◆ Description of the task:
Exact reproduction required: the lines below from the line with "crystal, space group, case, functional, remark, result" to the line with "When a neutral", both ends included, and no others.
* * * * * * * * *
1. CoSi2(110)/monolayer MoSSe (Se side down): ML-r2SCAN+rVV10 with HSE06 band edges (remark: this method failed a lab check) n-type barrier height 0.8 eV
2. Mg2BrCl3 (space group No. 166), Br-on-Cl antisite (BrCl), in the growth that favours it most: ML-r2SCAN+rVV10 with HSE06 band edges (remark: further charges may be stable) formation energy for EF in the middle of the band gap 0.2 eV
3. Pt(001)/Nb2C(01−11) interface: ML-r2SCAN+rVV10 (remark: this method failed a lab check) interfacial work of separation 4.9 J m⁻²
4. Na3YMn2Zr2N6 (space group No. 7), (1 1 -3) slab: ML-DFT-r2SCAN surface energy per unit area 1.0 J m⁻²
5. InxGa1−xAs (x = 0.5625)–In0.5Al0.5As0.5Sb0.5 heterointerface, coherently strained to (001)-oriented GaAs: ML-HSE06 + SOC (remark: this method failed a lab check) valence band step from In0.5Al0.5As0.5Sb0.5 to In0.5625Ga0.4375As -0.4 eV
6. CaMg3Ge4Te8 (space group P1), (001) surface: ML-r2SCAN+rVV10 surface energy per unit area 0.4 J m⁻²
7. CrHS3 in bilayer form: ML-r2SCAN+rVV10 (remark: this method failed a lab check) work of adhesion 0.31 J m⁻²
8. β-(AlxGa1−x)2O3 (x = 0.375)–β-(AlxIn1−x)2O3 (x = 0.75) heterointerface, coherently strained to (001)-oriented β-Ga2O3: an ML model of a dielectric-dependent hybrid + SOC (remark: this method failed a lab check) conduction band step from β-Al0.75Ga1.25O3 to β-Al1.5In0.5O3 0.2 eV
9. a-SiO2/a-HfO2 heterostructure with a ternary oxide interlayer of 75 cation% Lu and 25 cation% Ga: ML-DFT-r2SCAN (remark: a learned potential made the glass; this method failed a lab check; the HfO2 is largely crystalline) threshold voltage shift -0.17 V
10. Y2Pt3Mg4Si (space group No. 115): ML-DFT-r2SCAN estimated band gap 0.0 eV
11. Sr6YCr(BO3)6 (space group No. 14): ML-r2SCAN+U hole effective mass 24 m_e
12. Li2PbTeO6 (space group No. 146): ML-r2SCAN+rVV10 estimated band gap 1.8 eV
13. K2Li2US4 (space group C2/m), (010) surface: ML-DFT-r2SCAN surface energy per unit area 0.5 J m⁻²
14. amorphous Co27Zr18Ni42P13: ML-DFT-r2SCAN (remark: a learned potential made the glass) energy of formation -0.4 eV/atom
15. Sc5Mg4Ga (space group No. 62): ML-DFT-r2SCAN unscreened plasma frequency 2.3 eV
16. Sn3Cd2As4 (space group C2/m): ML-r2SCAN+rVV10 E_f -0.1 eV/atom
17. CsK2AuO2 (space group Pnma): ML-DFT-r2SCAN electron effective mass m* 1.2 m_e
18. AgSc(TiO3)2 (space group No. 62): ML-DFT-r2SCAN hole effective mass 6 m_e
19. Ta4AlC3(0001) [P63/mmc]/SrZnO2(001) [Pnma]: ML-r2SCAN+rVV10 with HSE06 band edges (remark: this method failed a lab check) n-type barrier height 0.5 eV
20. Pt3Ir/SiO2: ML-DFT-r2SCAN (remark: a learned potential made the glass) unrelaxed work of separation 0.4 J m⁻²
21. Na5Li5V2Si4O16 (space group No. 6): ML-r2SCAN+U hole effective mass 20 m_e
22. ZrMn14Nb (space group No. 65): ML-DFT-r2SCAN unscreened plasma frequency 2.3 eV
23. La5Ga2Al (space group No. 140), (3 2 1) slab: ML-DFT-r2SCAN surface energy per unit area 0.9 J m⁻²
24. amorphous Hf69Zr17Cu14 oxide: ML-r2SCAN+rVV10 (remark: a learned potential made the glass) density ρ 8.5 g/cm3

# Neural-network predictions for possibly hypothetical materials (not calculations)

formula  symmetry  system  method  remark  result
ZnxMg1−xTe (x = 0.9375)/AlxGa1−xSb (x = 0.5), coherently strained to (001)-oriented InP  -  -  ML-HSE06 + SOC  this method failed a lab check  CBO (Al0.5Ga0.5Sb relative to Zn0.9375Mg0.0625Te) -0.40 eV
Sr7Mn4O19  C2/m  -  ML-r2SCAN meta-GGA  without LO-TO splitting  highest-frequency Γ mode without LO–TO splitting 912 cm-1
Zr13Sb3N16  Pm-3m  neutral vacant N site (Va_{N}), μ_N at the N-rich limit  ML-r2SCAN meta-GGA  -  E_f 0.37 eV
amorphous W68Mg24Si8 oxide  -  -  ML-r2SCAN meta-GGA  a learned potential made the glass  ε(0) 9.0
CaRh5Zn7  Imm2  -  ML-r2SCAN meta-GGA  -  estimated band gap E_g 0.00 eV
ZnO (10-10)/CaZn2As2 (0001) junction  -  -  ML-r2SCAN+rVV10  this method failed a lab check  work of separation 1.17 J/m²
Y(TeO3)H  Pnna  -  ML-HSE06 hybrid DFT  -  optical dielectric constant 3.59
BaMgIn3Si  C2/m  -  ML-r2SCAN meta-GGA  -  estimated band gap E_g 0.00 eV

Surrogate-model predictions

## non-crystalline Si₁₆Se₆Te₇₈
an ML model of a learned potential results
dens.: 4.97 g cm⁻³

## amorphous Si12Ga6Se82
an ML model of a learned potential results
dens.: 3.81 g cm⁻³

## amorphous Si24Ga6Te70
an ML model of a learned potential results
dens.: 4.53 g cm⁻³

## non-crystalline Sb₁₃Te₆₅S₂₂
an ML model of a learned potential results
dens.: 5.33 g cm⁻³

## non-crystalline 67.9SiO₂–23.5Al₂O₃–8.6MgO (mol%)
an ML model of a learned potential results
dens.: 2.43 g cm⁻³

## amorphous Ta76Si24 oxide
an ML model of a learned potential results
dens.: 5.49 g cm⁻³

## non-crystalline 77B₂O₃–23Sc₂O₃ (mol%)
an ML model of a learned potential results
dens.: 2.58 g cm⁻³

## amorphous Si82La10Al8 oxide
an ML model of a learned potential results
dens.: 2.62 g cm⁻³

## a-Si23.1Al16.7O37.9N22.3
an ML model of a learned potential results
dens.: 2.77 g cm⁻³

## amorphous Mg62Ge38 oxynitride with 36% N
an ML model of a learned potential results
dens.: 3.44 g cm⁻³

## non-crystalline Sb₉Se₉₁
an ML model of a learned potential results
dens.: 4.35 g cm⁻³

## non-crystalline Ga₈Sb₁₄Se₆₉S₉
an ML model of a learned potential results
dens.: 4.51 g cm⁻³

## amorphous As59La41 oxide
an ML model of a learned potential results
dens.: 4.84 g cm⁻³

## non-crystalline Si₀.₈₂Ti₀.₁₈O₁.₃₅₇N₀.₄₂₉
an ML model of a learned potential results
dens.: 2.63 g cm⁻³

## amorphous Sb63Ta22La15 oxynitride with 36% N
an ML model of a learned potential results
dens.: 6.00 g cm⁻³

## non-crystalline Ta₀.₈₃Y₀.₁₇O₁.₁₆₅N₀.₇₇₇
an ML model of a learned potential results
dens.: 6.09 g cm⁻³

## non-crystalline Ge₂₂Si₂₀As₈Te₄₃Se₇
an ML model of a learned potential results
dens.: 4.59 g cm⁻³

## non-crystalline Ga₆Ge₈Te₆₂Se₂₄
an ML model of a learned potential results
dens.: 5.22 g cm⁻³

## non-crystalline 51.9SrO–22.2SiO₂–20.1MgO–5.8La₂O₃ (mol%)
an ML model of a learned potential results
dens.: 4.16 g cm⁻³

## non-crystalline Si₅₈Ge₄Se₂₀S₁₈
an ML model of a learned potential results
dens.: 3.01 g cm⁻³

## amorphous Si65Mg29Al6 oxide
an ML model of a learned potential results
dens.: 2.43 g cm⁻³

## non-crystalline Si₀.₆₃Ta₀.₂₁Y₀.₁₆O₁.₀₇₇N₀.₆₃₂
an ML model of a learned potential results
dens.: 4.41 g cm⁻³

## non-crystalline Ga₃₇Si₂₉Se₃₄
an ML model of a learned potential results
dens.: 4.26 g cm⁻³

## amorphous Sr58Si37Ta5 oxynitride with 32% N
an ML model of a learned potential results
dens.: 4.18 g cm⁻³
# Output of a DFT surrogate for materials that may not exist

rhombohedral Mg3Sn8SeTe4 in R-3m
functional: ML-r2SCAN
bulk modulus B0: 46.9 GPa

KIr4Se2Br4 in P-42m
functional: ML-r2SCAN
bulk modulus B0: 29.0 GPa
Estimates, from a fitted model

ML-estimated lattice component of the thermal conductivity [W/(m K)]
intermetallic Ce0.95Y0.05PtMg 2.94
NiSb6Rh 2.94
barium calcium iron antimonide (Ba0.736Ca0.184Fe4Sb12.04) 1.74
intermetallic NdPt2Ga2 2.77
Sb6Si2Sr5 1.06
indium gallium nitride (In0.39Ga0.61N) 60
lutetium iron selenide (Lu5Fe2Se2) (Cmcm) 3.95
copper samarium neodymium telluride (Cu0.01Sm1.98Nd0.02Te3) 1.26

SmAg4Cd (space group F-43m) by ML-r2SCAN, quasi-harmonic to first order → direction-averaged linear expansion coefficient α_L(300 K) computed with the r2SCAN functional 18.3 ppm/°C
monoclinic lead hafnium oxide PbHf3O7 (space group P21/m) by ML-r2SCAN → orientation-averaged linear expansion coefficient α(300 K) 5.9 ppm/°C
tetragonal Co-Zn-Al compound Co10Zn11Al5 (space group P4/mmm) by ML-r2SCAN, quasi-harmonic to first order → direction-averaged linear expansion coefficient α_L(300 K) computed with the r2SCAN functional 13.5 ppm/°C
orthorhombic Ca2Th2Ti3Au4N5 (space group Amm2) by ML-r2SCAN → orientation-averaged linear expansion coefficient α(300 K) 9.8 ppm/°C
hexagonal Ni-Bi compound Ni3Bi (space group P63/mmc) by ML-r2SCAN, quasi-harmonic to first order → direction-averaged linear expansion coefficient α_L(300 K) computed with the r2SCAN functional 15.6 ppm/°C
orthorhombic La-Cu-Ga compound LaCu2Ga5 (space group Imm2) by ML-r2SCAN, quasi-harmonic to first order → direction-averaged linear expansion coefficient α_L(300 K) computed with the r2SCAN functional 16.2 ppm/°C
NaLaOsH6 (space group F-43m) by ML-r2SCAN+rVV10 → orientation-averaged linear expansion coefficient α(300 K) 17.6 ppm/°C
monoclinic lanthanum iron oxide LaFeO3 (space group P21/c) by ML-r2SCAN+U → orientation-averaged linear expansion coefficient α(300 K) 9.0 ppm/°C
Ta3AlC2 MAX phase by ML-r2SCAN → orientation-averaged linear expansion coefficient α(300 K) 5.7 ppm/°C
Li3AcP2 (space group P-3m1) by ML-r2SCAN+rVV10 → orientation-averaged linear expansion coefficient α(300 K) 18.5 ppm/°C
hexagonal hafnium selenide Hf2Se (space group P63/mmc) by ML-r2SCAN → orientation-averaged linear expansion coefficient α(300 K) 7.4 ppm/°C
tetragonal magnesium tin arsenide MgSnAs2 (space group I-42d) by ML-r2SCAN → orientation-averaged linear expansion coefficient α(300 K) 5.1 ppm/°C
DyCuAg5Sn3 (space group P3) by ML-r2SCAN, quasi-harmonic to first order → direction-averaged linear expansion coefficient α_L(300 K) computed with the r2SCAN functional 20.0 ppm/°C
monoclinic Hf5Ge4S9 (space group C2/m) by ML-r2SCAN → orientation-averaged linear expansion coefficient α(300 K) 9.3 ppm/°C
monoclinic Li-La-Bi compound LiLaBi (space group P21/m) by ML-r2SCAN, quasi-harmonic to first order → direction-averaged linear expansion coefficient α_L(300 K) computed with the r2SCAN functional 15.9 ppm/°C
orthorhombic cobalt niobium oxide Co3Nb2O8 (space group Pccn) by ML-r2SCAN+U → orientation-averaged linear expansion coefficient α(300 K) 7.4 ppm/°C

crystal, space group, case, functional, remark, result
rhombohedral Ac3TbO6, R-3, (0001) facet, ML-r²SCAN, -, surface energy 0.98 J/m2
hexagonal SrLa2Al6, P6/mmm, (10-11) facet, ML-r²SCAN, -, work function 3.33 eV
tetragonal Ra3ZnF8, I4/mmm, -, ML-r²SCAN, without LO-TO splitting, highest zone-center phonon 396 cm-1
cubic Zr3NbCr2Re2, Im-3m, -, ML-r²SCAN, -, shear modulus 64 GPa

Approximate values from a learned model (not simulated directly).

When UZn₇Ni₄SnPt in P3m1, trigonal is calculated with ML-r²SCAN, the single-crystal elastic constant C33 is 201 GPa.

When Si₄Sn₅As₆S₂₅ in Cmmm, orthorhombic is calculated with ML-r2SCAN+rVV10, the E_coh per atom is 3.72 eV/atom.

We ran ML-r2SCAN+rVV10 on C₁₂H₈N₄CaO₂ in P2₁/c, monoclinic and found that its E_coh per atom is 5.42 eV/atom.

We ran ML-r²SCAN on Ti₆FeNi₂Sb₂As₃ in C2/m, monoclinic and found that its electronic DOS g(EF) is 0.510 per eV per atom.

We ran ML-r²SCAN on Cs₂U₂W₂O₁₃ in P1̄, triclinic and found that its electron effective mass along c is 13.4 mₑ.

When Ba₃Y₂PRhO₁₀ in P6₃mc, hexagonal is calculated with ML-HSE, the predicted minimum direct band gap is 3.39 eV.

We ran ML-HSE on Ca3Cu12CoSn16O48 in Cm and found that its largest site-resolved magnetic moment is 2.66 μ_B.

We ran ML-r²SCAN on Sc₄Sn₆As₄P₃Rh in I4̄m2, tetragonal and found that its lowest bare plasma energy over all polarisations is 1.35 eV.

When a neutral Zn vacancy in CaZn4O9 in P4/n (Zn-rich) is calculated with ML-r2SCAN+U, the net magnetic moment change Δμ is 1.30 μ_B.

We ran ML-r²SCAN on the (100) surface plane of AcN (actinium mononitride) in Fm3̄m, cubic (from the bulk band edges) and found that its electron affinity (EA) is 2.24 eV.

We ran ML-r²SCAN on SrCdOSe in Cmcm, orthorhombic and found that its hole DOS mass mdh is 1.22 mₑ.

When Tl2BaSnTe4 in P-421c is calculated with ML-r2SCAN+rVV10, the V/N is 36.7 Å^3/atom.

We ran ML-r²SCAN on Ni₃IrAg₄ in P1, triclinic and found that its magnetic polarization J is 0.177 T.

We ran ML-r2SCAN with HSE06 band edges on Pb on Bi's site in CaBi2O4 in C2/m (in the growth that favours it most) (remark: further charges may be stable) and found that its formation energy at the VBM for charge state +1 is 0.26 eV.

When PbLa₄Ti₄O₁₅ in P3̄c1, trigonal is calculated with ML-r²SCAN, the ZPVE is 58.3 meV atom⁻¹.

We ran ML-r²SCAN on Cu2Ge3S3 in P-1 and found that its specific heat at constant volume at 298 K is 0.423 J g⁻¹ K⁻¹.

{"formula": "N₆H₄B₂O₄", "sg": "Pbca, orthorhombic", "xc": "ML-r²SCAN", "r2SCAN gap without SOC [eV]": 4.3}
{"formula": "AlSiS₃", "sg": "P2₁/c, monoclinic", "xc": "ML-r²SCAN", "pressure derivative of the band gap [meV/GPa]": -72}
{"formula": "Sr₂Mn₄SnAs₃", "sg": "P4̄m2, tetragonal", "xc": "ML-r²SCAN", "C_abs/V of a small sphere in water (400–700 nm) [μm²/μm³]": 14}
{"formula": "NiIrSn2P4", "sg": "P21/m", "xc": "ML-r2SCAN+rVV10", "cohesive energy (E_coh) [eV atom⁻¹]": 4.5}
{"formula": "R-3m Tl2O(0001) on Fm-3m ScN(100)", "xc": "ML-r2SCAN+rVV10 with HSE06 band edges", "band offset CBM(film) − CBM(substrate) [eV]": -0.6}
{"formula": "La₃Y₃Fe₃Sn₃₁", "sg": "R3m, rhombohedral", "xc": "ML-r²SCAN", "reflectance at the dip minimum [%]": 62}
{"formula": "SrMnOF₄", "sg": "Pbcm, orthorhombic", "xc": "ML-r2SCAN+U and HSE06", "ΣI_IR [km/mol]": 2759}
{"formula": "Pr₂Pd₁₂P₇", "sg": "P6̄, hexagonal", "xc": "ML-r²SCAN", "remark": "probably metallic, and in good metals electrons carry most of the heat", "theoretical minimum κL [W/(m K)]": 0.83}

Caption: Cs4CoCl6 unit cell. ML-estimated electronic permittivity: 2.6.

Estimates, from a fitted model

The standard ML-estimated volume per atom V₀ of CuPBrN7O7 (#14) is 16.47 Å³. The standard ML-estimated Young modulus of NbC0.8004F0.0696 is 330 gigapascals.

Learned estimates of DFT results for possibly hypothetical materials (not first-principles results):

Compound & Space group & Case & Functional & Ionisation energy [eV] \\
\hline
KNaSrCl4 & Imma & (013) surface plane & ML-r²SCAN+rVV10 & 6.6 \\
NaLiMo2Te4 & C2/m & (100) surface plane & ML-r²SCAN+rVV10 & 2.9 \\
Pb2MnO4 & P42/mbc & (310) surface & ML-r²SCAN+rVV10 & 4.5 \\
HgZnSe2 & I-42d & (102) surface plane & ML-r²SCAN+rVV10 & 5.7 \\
* * * * * * * * *
◆ Task result:
crystal, space group, case, functional, remark, result
rhombohedral Ac3TbO6, R-3, (0001) facet, ML-r²SCAN, -, surface energy 0.98 J/m2
hexagonal SrLa2Al6, P6/mmm, (10-11) facet, ML-r²SCAN, -, work function 3.33 eV
tetragonal Ra3ZnF8, I4/mmm, -, ML-r²SCAN, without LO-TO splitting, highest zone-center phonon 396 cm-1
cubic Zr3NbCr2Re2, Im-3m, -, ML-r²SCAN, -, shear modulus 64 GPa

Approximate values from a learned model (not simulated directly).

When UZn₇Ni₄SnPt in P3m1, trigonal is calculated with ML-r²SCAN, the single-crystal elastic constant C33 is 201 GPa.

When Si₄Sn₅As₆S₂₅ in Cmmm, orthorhombic is calculated with ML-r2SCAN+rVV10, the E_coh per atom is 3.72 eV/atom.

We ran ML-r2SCAN+rVV10 on C₁₂H₈N₄CaO₂ in P2₁/c, monoclinic and found that its E_coh per atom is 5.42 eV/atom.

We ran ML-r²SCAN on Ti₆FeNi₂Sb₂As₃ in C2/m, monoclinic and found that its electronic DOS g(EF) is 0.510 per eV per atom.

We ran ML-r²SCAN on Cs₂U₂W₂O₁₃ in P1̄, triclinic and found that its electron effective mass along c is 13.4 mₑ.

When Ba₃Y₂PRhO₁₀ in P6₃mc, hexagonal is calculated with ML-HSE, the predicted minimum direct band gap is 3.39 eV.

We ran ML-HSE on Ca3Cu12CoSn16O48 in Cm and found that its largest site-resolved magnetic moment is 2.66 μ_B.

We ran ML-r²SCAN on Sc₄Sn₆As₄P₃Rh in I4̄m2, tetragonal and found that its lowest bare plasma energy over all polarisations is 1.35 eV.

When a neutral Zn vacancy in CaZn4O9 in P4/n (Zn-rich) is calculated with ML-r2SCAN+U, the net magnetic moment change Δμ is 1.30 μ_B.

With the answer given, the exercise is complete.